WORK REQUIRED = Return every entry from the listing below unaltered.

WORKING DATA =
DFT results

formula  symmetry  system  functional  remark  ⟨v_F⟩ [10⁵ m/s]
cubic NaSn3  No. 221  [001] axis strained uniaxially by -2.4%  PBE  doubtful  7.098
DFT results

GGA-PBEsol run on Al1 As1 (Pa-3, cubic) finished: reciprocal of the direction-averaged inverse hole effective mass = 0.111 m_0, G_VRH = 42.77 GPa, Young's modulus (Voigt–Reuss–Hill average) = 107.1 GPa, elastic stiffness c11 = 125.4 GPa, elastic stiffness c12 = 44.95 GPa; vs observed: Al1 As1 (F-43m): shear modulus 42.4 GPa, Young's modulus 116 GPa
PBE+D3 run on hexagonal LiI, -2.25% biaxial (0001) strain at constant perpendicular cell length finished: reciprocal of the direction-averaged inverse hole effective mass = 0.910 m_0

WRITTEN SOLUTION =
DFT results

formula  symmetry  system  functional  remark  ⟨v_F⟩ [10⁵ m/s]
cubic NaSn3  No. 221  [001] axis strained uniaxially by -2.4%  PBE  doubtful  7.098
DFT results

GGA-PBEsol run on Al1 As1 (Pa-3, cubic) finished: reciprocal of the direction-averaged inverse hole effective mass = 0.111 m_0, G_VRH = 42.77 GPa, Young's modulus (Voigt–Reuss–Hill average) = 107.1 GPa, elastic stiffness c11 = 125.4 GPa, elastic stiffness c12 = 44.95 GPa; vs observed: Al1 As1 (F-43m): shear modulus 42.4 GPa, Young's modulus 116 GPa
PBE+D3 run on hexagonal LiI, -2.25% biaxial (0001) strain at constant perpendicular cell length finished: reciprocal of the direction-averaged inverse hole effective mass = 0.910 m_0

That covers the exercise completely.